## WHAT TO WORK ON
Go through the listing below and list every line with "case".

## INPUT DATA

{"formula": "the gas-phase dissociative electron attachment e⁻ + GaMe2Ph → GaMePh⁻ + CH3", "xc": "ωB97M-V//ωB97X-D3(BJ)", "remark": "not checked against measurements", "thermochemical threshold energy at 0 K [eV]": 2.01}
{"formula": "initially clean Cu(100) after adsorption of 3.9 O atoms per nm²", "case": "lateral cell area of 1.01 nm²", "xc": "r²SCAN+rVV10", "mean Bader charge (added O bonded to 4 Cu) [e]": -1.07, "mean O-Cu bond length (added O bonded to 4 Cu) [Å]": 1.960}
{"formula": "WC(11-20) twin GB (WC prototype)", "xc": "DFT-r2SCAN", "remark": "not checked against measurements", "work of separation [J/m²]": 5.26}
{"formula": "MoF on C-precovered Mo(110) (8.9 C/nm²)", "case": "simulation cell of 1.12 nm² in the surface plane", "xc": "RPBE//rev-vdW-DF2", "remark": "the same calculation in rev-vdW-DF2 missed its lab check on clean surfaces; the surface itself rearranges; the layer rearranges into a higher form than its reference, and a lower one may exist; the layer has a lower arrangement that the search missed; may include a further rebuilding of the surface", "formation energy (against Mo(s), HF(g) and H2(g)) [eV]": -1.51, "change in adsorption energy from the clean surface (positive if weaker) [eV]": -1.16}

## OUTPUT
{"formula": "initially clean Cu(100) after adsorption of 3.9 O atoms per nm²", "case": "lateral cell area of 1.01 nm²", "xc": "r²SCAN+rVV10", "mean Bader charge (added O bonded to 4 Cu) [e]": -1.07, "mean O-Cu bond length (added O bonded to 4 Cu) [Å]": 1.960}
{"formula": "MoF on C-precovered Mo(110) (8.9 C/nm²)", "case": "simulation cell of 1.12 nm² in the surface plane", "xc": "RPBE//rev-vdW-DF2", "remark": "the same calculation in rev-vdW-DF2 missed its lab check on clean surfaces; the surface itself rearranges; the layer rearranges into a higher form than its reference, and a lower one may exist; the layer has a lower arrangement that the search missed; may include a further rebuilding of the surface", "formation energy (against Mo(s), HF(g) and H2(g)) [eV]": -1.51, "change in adsorption energy from the clean surface (positive if weaker) [eV]": -1.16}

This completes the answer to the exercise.